* [WHAT THE EXERCISE ASKS]: Below are the entries to work from; restate word for word the portion that opens with the line containing "CaPdSn2 [Cmcm], r²SCAN" and closes with the line containing "Ir(acac)(CO) + CH3OH", keeping both.

* [SOURCE MATERIAL]:
=== Section Start ===

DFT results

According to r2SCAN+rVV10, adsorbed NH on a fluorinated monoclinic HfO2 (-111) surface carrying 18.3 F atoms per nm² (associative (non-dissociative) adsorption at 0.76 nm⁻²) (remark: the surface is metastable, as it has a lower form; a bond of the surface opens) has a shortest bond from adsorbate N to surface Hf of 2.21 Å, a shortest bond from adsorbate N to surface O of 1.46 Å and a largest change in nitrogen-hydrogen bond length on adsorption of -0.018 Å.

=== Section End ===
=== Section Start ===

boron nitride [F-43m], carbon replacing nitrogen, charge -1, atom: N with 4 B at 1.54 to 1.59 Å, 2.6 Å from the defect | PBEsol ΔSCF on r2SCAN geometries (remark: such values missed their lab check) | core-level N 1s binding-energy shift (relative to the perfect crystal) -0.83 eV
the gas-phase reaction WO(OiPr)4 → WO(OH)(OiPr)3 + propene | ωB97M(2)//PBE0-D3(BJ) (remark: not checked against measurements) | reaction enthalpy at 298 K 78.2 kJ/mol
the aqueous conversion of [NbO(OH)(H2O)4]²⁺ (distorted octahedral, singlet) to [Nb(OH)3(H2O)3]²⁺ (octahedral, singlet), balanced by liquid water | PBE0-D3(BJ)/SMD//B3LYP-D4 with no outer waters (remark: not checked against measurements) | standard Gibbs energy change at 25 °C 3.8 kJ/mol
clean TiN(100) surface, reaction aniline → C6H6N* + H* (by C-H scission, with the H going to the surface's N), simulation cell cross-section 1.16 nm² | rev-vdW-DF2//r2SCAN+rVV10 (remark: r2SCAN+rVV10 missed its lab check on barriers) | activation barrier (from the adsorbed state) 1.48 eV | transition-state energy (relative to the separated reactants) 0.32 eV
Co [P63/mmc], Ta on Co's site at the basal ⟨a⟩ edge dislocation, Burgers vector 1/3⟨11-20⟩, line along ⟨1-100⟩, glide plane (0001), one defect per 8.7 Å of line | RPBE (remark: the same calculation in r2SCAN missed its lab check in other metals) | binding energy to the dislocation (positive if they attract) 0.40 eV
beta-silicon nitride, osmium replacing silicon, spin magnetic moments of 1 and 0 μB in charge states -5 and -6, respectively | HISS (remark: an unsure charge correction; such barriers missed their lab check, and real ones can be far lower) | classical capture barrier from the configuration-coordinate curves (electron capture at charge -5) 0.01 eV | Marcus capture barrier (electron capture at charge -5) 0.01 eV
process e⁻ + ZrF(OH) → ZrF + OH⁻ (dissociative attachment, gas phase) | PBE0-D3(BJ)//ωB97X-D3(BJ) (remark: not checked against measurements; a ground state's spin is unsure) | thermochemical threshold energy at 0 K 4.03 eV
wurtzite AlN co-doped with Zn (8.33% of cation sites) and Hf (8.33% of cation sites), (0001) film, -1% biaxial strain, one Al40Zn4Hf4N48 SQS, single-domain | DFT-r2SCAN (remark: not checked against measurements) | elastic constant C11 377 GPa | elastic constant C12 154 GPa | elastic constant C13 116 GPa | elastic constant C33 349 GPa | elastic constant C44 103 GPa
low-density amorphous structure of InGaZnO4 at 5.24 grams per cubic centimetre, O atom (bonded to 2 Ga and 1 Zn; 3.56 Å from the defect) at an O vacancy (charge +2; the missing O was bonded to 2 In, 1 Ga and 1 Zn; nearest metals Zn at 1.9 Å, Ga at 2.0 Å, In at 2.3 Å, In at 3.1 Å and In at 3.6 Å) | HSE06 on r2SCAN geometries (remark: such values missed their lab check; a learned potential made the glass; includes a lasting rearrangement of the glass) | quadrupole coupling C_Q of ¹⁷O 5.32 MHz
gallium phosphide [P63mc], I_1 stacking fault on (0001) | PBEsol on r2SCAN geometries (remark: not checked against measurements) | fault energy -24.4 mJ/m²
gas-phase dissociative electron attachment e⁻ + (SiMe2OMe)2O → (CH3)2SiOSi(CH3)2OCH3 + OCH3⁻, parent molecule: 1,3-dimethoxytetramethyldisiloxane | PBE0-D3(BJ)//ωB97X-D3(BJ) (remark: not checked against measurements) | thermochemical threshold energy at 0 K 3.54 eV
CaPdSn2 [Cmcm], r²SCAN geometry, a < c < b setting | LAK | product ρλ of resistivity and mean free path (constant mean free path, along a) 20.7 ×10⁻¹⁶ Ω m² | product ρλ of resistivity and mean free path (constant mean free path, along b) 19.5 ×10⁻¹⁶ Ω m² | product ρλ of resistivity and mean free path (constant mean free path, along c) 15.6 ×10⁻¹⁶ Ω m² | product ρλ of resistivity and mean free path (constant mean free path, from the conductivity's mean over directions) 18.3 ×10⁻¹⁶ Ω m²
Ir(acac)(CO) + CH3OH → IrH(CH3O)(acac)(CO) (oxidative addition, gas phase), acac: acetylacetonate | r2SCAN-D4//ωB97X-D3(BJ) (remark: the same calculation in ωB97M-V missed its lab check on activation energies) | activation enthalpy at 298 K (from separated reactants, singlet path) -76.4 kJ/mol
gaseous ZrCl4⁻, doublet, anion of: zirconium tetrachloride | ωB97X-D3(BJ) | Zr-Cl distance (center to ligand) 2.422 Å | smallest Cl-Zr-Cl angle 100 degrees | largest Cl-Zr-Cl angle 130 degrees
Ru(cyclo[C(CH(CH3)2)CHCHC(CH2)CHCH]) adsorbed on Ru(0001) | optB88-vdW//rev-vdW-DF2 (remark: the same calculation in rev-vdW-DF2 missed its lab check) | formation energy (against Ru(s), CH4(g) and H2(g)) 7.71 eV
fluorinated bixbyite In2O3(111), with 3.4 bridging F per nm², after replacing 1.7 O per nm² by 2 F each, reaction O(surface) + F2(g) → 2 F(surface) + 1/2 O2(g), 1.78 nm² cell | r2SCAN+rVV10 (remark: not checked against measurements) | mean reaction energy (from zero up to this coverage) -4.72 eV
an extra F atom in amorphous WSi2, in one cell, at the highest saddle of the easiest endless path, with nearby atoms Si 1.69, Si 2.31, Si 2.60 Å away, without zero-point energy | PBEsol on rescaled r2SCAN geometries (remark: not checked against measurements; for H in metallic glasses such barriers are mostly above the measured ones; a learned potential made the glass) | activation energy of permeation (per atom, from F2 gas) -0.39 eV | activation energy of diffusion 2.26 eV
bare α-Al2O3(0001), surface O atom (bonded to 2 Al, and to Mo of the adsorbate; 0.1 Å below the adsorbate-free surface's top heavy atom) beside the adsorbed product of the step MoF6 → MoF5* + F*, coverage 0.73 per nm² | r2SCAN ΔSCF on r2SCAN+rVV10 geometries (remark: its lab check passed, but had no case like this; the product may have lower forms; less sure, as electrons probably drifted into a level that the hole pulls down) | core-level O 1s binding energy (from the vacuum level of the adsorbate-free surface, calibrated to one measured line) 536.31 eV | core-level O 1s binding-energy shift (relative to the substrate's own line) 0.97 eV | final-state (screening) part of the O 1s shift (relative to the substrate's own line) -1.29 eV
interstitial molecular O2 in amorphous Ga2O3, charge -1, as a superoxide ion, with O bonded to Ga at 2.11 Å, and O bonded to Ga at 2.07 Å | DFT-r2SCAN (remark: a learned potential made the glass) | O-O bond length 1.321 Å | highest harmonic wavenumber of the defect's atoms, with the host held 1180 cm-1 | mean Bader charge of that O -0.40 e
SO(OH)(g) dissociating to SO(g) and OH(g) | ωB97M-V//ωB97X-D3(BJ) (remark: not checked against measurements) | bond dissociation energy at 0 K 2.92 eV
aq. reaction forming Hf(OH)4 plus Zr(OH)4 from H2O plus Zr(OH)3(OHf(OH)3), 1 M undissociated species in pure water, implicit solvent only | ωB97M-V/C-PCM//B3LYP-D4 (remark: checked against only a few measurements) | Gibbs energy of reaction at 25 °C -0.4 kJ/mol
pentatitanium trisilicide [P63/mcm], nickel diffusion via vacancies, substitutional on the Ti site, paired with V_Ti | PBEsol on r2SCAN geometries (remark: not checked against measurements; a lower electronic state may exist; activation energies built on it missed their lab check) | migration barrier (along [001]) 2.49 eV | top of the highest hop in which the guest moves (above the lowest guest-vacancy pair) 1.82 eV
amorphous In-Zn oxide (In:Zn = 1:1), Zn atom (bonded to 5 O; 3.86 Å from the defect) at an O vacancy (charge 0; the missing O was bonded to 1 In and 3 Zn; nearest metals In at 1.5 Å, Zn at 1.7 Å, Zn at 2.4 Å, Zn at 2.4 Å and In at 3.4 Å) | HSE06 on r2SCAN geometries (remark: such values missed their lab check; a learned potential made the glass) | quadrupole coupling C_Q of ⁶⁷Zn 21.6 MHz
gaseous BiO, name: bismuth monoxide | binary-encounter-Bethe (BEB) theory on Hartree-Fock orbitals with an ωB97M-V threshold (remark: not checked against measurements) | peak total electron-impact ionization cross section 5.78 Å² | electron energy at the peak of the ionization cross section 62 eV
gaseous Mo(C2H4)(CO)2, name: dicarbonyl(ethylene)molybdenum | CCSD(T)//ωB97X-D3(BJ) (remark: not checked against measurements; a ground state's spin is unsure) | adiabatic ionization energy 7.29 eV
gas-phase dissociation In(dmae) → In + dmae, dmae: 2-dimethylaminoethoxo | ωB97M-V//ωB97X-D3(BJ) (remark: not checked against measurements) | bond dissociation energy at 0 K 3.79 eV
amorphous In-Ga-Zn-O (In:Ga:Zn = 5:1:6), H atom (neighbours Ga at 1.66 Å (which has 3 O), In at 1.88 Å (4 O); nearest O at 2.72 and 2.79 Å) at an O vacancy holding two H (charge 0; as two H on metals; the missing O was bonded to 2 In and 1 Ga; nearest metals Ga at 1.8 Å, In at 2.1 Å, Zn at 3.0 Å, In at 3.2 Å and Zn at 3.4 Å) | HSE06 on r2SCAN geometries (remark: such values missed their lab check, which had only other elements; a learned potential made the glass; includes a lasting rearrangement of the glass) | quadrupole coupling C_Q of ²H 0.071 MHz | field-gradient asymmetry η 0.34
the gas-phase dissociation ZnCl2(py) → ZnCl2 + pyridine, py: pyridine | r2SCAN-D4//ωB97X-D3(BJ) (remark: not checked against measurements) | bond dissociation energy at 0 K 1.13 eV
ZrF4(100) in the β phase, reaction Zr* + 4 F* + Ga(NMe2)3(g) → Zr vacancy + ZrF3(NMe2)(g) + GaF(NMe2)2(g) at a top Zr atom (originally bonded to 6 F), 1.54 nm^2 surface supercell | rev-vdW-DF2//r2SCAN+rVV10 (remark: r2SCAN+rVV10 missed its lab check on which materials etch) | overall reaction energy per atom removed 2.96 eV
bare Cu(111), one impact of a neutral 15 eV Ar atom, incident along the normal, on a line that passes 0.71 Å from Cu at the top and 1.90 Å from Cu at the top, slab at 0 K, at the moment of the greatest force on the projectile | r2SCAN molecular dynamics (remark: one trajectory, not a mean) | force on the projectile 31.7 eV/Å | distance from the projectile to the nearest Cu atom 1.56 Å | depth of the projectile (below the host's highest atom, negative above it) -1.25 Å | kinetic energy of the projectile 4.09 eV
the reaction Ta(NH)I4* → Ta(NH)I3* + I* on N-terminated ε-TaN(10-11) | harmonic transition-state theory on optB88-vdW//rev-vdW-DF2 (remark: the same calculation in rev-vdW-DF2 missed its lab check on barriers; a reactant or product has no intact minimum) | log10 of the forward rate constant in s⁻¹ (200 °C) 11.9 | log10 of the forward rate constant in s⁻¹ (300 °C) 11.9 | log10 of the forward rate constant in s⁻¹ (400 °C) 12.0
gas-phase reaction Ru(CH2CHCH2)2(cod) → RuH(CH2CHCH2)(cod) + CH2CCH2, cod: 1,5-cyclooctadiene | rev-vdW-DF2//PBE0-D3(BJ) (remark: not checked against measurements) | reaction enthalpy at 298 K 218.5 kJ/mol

=== Section End ===

* [SOLUTION TO THIS EXERCISE]:
CaPdSn2 [Cmcm], r²SCAN geometry, a < c < b setting | LAK | product ρλ of resistivity and mean free path (constant mean free path, along a) 20.7 ×10⁻¹⁶ Ω m² | product ρλ of resistivity and mean free path (constant mean free path, along b) 19.5 ×10⁻¹⁶ Ω m² | product ρλ of resistivity and mean free path (constant mean free path, along c) 15.6 ×10⁻¹⁶ Ω m² | product ρλ of resistivity and mean free path (constant mean free path, from the conductivity's mean over directions) 18.3 ×10⁻¹⁶ Ω m²
Ir(acac)(CO) + CH3OH → IrH(CH3O)(acac)(CO) (oxidative addition, gas phase), acac: acetylacetonate | r2SCAN-D4//ωB97X-D3(BJ) (remark: the same calculation in ωB97M-V missed its lab check on activation energies) | activation enthalpy at 298 K (from separated reactants, singlet path) -76.4 kJ/mol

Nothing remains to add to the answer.